Exercise:
Count the lines below that hold the string "OMat". Give only that number.

Information:

Calculations on SnPt₂O₆ [C2/m] with SevenNet-l3i5+D3(BJ) (machine-learned potential) (remark: without LO-TO splitting) yield a top optical phonon of 581 cm-1.
With PET-OMAD-S (machine-learned potential), we obtain for Ba₂Ag₄InSi₃ [P4̄m2] (remark: without LO-TO splitting) a top optical phonon of 252 cm-1.
Calculations on C₁₀H₈BF₂N₂ [P1̄] with r2SCAN+D3(BJ) (remark: without LO-TO splitting) yield a top optical phonon of 3219 cm-1.
With SevenNet-0 (machine-learned potential), we obtain for PtNiGeSi [Pm] (remark: without LO-TO splitting) a top optical phonon of 355 cm-1.
With PET-OMAD-S (machine-learned potential), we obtain for InAl₂P₂Sb [Cm] (remark: without LO-TO splitting) a top optical phonon of 429 cm-1.
With PBEsol, we obtain for ZrRhGa [Pnma] (remark: without LO-TO splitting) a top optical phonon of 273 cm-1.
Calculations on Ni₂Cu₃In₅ [P3m1] with PET-OMat-S (machine-learned potential) (remark: without LO-TO splitting) yield a top optical phonon of 224 cm-1.
Calculations on HgMg₂S₃ [P3m1] with PET-OMat-S (machine-learned potential) (remark: without LO-TO splitting) yield a top optical phonon of 357 cm-1.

Written answer:
2